◆ **TASK STATEMENT**:
Give back exactly the lines spanning from the one containing "layer Lu, then" to the final line of the records below, and no others.
"""
{"formula": "PdSi3P4(102) slab", "sg": "I-42m", "case": "top layer PdSi3P4, then PdSi3P4", "xc": "r²SCAN", "outward displacement of the outermost Pd atoms relative to the slab centre [Å]": -0.60}
{"formula": "vanadyl molybdate(101) slab", "sg": "P4/n", "case": "top layer a half-occupied layer of O, then O, a half-occupied layer of O and Mo", "xc": "r²SCAN+rVV10", "calculated band gap at the surface [eV]": 0.98}
{"formula": "LuFe2Si2(101) slab", "sg": "I4/mmm", "case": "top layer Lu, then Fe and, on the other side, top layer Fe, then Si", "xc": "r²SCAN", "averaged surface energy E_surf [J/m2]": 2.06, "mean surface stress (fxx + fyy)/2 (tension positive) [N/m]": -0.3}
{"formula": "Al4GeO8", "sg": "C2/m", "case": "Si on Al's site, site 4i at 0.46 0 0.29", "xc": "r²SCAN with HSE06 band edges", "remark": "further charges may be stable", "number of singly occupied orbitals in the +1 charge state": 0.00, "number of singly occupied orbitals in the 0 charge state": 1}
{"formula": "C7H6AgF3N4O3S(100) slab", "sg": "P21", "case": "top layer CO, then F, from the bulk band edges", "xc": "r²SCAN+rVV10", "electron affinity [eV]": 1.6}
{"formula": "potassium telluride", "sg": "Fm-3m", "case": "fluorine-on-tellurium substitution", "xc": "r²SCAN+rVV10 with HSE06 band edges", "number of singly occupied orbitals in the +1 charge state": 0.00, "number of singly occupied orbitals in the 0 charge state": 1}
{"formula": "MgBeSn2As4", "sg": "I-4", "case": "vacant magnesium site, at the allowed chemical potentials that minimize its formation energy", "xc": "r²SCAN+rVV10 with HSE06 band edges", "defect formation energy E^f for a mid-gap Fermi level [eV]": 1.75}
{"formula": "YFe4Ge2(100) slab", "sg": "P42/mnm", "case": "top layer Ge, then Fe", "xc": "r²SCAN", "WF [eV]": 4.6}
"""
◆ **ANSWER**:
{"formula": "LuFe2Si2(101) slab", "sg": "I4/mmm", "case": "top layer Lu, then Fe and, on the other side, top layer Fe, then Si", "xc": "r²SCAN", "averaged surface energy E_surf [J/m2]": 2.06, "mean surface stress (fxx + fyy)/2 (tension positive) [N/m]": -0.3}
{"formula": "Al4GeO8", "sg": "C2/m", "case": "Si on Al's site, site 4i at 0.46 0 0.29", "xc": "r²SCAN with HSE06 band edges", "remark": "further charges may be stable", "number of singly occupied orbitals in the +1 charge state": 0.00, "number of singly occupied orbitals in the 0 charge state": 1}
{"formula": "C7H6AgF3N4O3S(100) slab", "sg": "P21", "case": "top layer CO, then F, from the bulk band edges", "xc": "r²SCAN+rVV10", "electron affinity [eV]": 1.6}
{"formula": "potassium telluride", "sg": "Fm-3m", "case": "fluorine-on-tellurium substitution", "xc": "r²SCAN+rVV10 with HSE06 band edges", "number of singly occupied orbitals in the +1 charge state": 0.00, "number of singly occupied orbitals in the 0 charge state": 1}
{"formula": "MgBeSn2As4", "sg": "I-4", "case": "vacant magnesium site, at the allowed chemical potentials that minimize its formation energy", "xc": "r²SCAN+rVV10 with HSE06 band edges", "defect formation energy E^f for a mid-gap Fermi level [eV]": 1.75}
{"formula": "YFe4Ge2(100) slab", "sg": "P42/mnm", "case": "top layer Ge, then Fe", "xc": "r²SCAN", "WF [eV]": 4.6}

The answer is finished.